TO DO
Your task is to repeat, word for word, the line containing "functional: PET-OMAD-S (machine-learned" and all lines that follow it to the end of the material, and no other lines.

MATERIAL FOR THE TASK
ZnNiBa<sub>2</sub> [R3m, no. 160], (11-20) surface plane, 6.5 Å thin film
functional: HSE06
electron work function: 2.48 eV

Pt<sub>5</sub>CaSb [P-1, no. 2], neutral vacancy on the Ca sublattice (V<sub>Ca</sub>) (18-fold site), 42-atom supercell
functional: PBEsol
DOS near E<sub>F</sub> (about ±0.4 eV): 0.639 states/eV per atom

CuPd<sub>7</sub>As<sub>2</sub> [I4/mmm, no. 139]
functional: PET-OMAD-S (machine-learned potential)
incompressibility: 164 GPa

Hf<sub>3</sub>S<sub>5</sub>Te [P31m, no. 157], 2D slab, 1 ML
functional: r2SCAN+D3(BJ)
E<sub>f</sub>: -1.66 eV/atom

ordered Sc<sub>0.75</sub>Ga<sub>0.25</sub>N [C2/m, no. 12], (010) surface plane, 4.7 Å thin film
functional: HSE12+SOC
calculated bandgap energy: 1.78 eV

Ga<sub>2</sub>In<sub>2</sub>BAs<sub>5</sub> [I-4m2, no. 119], P replacing As (P<sub>As</sub>) (next to 4 Ga), substituted fraction x = 1/25
functional: PET-MAD-S 1.6 (machine-learned potential)
substitution energy: -0.13 eV

La3AuGa3Ge2 [P-62m], (10-10) surface, 6.3 Å film
functional: HISS
DOS near E<sub>F</sub> (about ±0.2 eV): 0.255 states/eV per atom

Sc4Zr5 [I4/mmm]
functional: PBEsol
lowest optical phonon frequency at Γ (imaginary shown as negative): 88.04 1/cm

ANSWER TO THE PROBLEM
functional: PET-OMAD-S (machine-learned potential)
incompressibility: 164 GPa

Hf<sub>3</sub>S<sub>5</sub>Te [P31m, no. 157], 2D slab, 1 ML
functional: r2SCAN+D3(BJ)
E<sub>f</sub>: -1.66 eV/atom

ordered Sc<sub>0.75</sub>Ga<sub>0.25</sub>N [C2/m, no. 12], (010) surface plane, 4.7 Å thin film
functional: HSE12+SOC
calculated bandgap energy: 1.78 eV

Ga<sub>2</sub>In<sub>2</sub>BAs<sub>5</sub> [I-4m2, no. 119], P replacing As (P<sub>As</sub>) (next to 4 Ga), substituted fraction x = 1/25
functional: PET-MAD-S 1.6 (machine-learned potential)
substitution energy: -0.13 eV

La3AuGa3Ge2 [P-62m], (10-10) surface, 6.3 Å film
functional: HISS
DOS near E<sub>F</sub> (about ±0.2 eV): 0.255 states/eV per atom

Sc4Zr5 [I4/mmm]
functional: PBEsol
lowest optical phonon frequency at Γ (imaginary shown as negative): 88.04 1/cm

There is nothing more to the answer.